* **What you should do**: Look through the listing below for lines containing "moment". State how many there are, and nothing else.

--------------------------------------------------

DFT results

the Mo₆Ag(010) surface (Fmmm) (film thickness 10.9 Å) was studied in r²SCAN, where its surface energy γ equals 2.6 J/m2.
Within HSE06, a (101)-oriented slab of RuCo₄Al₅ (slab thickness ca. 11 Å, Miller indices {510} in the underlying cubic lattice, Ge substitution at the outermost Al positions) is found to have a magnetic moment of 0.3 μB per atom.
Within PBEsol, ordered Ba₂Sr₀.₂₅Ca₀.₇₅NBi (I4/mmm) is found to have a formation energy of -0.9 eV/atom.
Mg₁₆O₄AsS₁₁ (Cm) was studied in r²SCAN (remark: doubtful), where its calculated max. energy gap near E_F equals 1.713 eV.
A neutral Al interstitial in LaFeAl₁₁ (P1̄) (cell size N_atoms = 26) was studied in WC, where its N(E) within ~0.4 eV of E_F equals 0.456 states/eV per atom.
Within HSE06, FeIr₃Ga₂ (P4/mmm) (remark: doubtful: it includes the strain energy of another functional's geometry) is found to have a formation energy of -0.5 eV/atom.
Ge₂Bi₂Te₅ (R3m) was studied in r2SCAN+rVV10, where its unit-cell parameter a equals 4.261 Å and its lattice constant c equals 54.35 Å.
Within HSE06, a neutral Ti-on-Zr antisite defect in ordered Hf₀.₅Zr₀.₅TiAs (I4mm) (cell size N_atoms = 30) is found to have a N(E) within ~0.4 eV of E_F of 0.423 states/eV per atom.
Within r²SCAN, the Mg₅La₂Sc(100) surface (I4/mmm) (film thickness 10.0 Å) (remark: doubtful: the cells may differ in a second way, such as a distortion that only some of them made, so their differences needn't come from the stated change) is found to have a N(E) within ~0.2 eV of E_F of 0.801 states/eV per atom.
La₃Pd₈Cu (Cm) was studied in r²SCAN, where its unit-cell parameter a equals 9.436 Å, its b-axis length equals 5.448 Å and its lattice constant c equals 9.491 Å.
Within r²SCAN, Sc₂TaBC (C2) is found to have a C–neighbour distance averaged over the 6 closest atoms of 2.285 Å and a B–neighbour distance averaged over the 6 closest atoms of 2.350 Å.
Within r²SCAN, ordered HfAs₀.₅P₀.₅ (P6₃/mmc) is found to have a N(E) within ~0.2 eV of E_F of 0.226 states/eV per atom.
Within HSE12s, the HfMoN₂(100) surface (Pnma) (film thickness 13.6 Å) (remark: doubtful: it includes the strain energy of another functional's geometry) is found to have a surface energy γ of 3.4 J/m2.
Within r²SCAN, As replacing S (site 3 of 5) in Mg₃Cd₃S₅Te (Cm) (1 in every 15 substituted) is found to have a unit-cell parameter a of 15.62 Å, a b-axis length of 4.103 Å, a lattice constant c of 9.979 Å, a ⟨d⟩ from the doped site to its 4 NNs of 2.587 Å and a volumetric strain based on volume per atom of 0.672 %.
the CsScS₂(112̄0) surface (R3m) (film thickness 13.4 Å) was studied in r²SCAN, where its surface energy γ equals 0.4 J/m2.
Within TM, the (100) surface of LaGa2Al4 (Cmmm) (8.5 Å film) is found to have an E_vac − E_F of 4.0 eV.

--------------------------------------------------

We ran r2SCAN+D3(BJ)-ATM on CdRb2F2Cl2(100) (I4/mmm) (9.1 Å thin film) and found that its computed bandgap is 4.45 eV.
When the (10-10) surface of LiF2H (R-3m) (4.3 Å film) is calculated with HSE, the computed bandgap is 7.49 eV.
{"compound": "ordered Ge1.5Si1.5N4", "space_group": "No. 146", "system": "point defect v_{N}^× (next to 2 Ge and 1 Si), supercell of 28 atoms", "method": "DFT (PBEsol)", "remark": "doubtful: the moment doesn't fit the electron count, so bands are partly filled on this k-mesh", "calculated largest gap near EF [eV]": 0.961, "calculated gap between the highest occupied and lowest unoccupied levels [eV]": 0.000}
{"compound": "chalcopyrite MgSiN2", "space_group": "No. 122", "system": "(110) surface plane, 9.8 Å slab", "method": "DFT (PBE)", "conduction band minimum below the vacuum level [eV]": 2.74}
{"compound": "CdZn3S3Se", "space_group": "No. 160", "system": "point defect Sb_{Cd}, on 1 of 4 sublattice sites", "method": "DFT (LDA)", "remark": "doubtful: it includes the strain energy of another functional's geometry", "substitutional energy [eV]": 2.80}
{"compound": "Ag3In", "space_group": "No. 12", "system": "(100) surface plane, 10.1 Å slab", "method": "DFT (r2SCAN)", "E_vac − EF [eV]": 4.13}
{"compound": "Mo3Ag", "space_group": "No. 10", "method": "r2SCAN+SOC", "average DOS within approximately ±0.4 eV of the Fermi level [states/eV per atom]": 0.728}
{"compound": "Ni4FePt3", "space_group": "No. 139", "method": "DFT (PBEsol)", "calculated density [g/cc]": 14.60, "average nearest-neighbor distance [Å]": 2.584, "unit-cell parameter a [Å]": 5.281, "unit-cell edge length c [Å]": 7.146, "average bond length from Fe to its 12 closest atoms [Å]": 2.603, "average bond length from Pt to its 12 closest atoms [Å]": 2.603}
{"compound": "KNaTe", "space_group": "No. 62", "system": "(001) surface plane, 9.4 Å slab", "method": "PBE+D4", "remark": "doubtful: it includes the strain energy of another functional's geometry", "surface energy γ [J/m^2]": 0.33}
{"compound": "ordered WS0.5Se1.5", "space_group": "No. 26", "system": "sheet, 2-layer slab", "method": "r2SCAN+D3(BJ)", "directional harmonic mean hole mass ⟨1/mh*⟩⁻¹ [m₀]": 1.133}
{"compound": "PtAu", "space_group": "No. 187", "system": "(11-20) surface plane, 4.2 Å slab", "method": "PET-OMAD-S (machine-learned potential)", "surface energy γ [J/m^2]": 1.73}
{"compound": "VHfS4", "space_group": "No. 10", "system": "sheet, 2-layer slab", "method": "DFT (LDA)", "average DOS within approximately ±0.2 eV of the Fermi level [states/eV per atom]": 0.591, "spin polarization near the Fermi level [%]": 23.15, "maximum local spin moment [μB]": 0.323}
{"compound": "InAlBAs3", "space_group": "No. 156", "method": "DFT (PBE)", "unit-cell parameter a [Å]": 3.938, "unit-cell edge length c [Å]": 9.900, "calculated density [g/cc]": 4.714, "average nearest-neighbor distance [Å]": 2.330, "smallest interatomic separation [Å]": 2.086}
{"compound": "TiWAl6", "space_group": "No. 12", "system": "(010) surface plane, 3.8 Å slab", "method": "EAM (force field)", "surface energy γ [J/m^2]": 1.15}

--------------------------------------------------

* **Solved problem**: 3